> _WHAT NEEDS TO BE DONE_: Please filter the listing below and copy out the lines that hold "trigonal".

> _AVAILABLE RECORDS_:
{"compound": "NiHoP", "space_group": "F-43m, cubic", "system": "T = 300 K", "method": "ML-r2SCAN", "kL (no isotope scattering) [W/m-K]": 6.9}
{"compound": "RaLiB3S6", "space_group": "Cc, monoclinic", "system": "T = 300 K", "method": "ML-r2SCAN", "kL (no isotope scattering) [W/m-K]": 0.67}
{"compound": "ScGd4La3O12", "space_group": "Pnma, orthorhombic", "system": "T = 300 K", "method": "ML-r2SCAN", "kL (no isotope scattering) [W/m-K]": 2.04}
{"compound": "ZnMgTeS", "space_group": "R3m, rhombohedral", "system": "T = 300 K", "method": "ML-r2SCAN+rVV10", "kL (no isotope scattering) [W/m-K]": 15.8}
{"compound": "RhP2", "space_group": "P2_1/c, monoclinic", "system": "T = 300 K", "method": "ML-r2SCAN", "kL (no isotope scattering) [W/m-K]": 47}
{"compound": "ZnYCsSe3", "space_group": "Cmcm, orthorhombic", "system": "T = 300 K", "method": "ML-r2SCAN+rVV10", "kL (no isotope scattering) [W/m-K]": 1.68}
{"compound": "CoGeOSe", "space_group": "Pca2_1, orthorhombic", "system": "temperature: 300", "method": "ML-r2SCAN", "mean κ_lat at 300 K with no phonon–isotope scattering (r2SCAN phonon BTE) [W/m-K]": 1.98}
{"compound": "Cs8As2Te", "space_group": "Immm, orthorhombic", "method": "ML-r2SCAN+rVV10", "mean κ_lat at 300 K with no phonon–isotope scattering (r2SCAN phonon BTE) [W/m-K]": 0.34}
{"compound": "CoTmO3", "space_group": "P63/m", "system": "temperature: 300", "method": "ML-r2SCAN", "mean κ_lat at 300 K with no phonon–isotope scattering (r2SCAN phonon BTE) [W/m-K]": 11.2}
{"compound": "NbLi2O2N", "space_group": "C2/c, monoclinic", "system": "T = 300 K", "method": "ML-r2SCAN", "kL (no isotope scattering) [W/m-K]": 5.6}
{"compound": "PdSrTeO6", "space_group": "P312, trigonal", "system": "T = 300 K", "method": "ML-r2SCAN", "kL (no isotope scattering) [W/m-K]": 10.6}
{"compound": "Nb3CaLiO6", "space_group": "P-6c2, hexagonal", "system": "T = 300 K", "method": "ML-r2SCAN", "kL (no isotope scattering) [W/m-K]": 10.4}
{"compound": "Al3Gd5O12", "space_group": "Cm, monoclinic", "system": "temperature: 300", "method": "ML-r2SCAN", "mean κ_lat at 300 K with no phonon–isotope scattering (r2SCAN phonon BTE) [W/m-K]": 5.0}
{"compound": "Sr2CuRh3O8", "space_group": "Cm", "system": "at 300 K", "method": "ML-r2SCAN", "kL (no isotope scattering) [W/m-K]": 6.0}
{"compound": "Zn3Te6Mo3WS8", "space_group": "P21", "system": "at 300 K", "method": "ML-r2SCAN+rVV10", "kL (no isotope scattering) [W/m-K]": 5.3}
{"compound": "Si4SnAsP5", "space_group": "C2/m, monoclinic", "system": "T = 300 K", "method": "ML-r2SCAN+rVV10", "kL (no isotope scattering) [W/m-K]": 8.0}
{"compound": "Nb2Ni4O9", "space_group": "P-3c1, trigonal", "system": "T = 300 K", "method": "ML-r2SCAN", "kL (no isotope scattering) [W/m-K]": 7.3}
{"compound": "Mg3CaO4", "space_group": "Imm2, orthorhombic", "method": "ML-r2SCAN", "mean κ_lat at 300 K with no phonon–isotope scattering (r2SCAN phonon BTE) [W/m-K]": 21.3}
{"compound": "MnS2O8", "space_group": "C2/m, monoclinic", "system": "T = 300 K", "method": "ML-r2SCAN+U+rVV10", "kL (no isotope scattering) [W/m-K]": 3.9}
{"compound": "KTlC4N4", "space_group": "I4_1/a, tetragonal", "method": "ML-r2SCAN", "mean κ_lat at 300 K with no phonon–isotope scattering (r2SCAN phonon BTE) [W/m-K]": 0.96}
{"compound": "K3SbSe3", "space_group": "P2_13, cubic", "method": "ML-r2SCAN+rVV10", "mean κ_lat at 300 K with no phonon–isotope scattering (r2SCAN phonon BTE) [W/m-K]": 0.43}
{"compound": "TiPtGe", "space_group": "F-43m", "method": "ML-r2SCAN+rVV10", "mean κ_lat at 300 K with no phonon–isotope scattering (r2SCAN phonon BTE) [W/m-K]": 30.1}
{"compound": "Zn3SeS2", "space_group": "Imm2, orthorhombic", "method": "ML-r2SCAN+rVV10", "mean κ_lat at 300 K with no phonon–isotope scattering (r2SCAN phonon BTE) [W/m-K]": 20.5}
{"compound": "InCrLaO6", "space_group": "P312", "system": "temperature: 300", "method": "ML-r2SCAN", "mean κ_lat at 300 K with no phonon–isotope scattering (r2SCAN phonon BTE) [W/m-K]": 2.52}
{"compound": "C15H7N5Se", "space_group": "P21", "system": "at 300 K", "method": "ML-r2SCAN", "kL (no isotope scattering) [W/m-K]": 1.63}
{"compound": "VMn2K2F13", "space_group": "P4/n, tetragonal", "system": "T = 300 K", "method": "ML-r2SCAN+U", "kL (no isotope scattering) [W/m-K]": 0.79}
{"compound": "VPO5", "space_group": "P2_12_12_1, orthorhombic", "system": "T = 300 K", "method": "ML-r2SCAN", "kL (no isotope scattering) [W/m-K]": 4.1}
{"compound": "ScLuTe2Se2", "space_group": "Fddd, orthorhombic", "system": "temperature: 300", "method": "ML-r2SCAN", "mean κ_lat at 300 K with no phonon–isotope scattering (r2SCAN phonon BTE) [W/m-K]": 1.28}
{"compound": "Tl4SiSe4", "space_group": "C2/c", "system": "at 300 K", "method": "ML-r2SCAN+rVV10", "kL (no isotope scattering) [W/m-K]": 0.312}
{"compound": "Ge2SeS2", "space_group": "Cc", "system": "at 300 K", "method": "ML-r2SCAN+rVV10", "kL (no isotope scattering) [W/m-K]": 0.76}
{"compound": "Lu5Er3O12", "space_group": "R-3, rhombohedral", "system": "temperature: 300", "method": "ML-r2SCAN", "mean κ_lat at 300 K with no phonon–isotope scattering (r2SCAN phonon BTE) [W/m-K]": 11.8}
{"compound": "Ta2CaO6", "space_group": "P4/mmm, tetragonal", "system": "T = 300 K", "method": "ML-r2SCAN", "kL (no isotope scattering) [W/m-K]": 7.5}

> _TASK SOLUTION_:
{"compound": "PdSrTeO6", "space_group": "P312, trigonal", "system": "T = 300 K", "method": "ML-r2SCAN", "kL (no isotope scattering) [W/m-K]": 10.6}
{"compound": "Nb2Ni4O9", "space_group": "P-3c1, trigonal", "system": "T = 300 K", "method": "ML-r2SCAN", "kL (no isotope scattering) [W/m-K]": 7.3}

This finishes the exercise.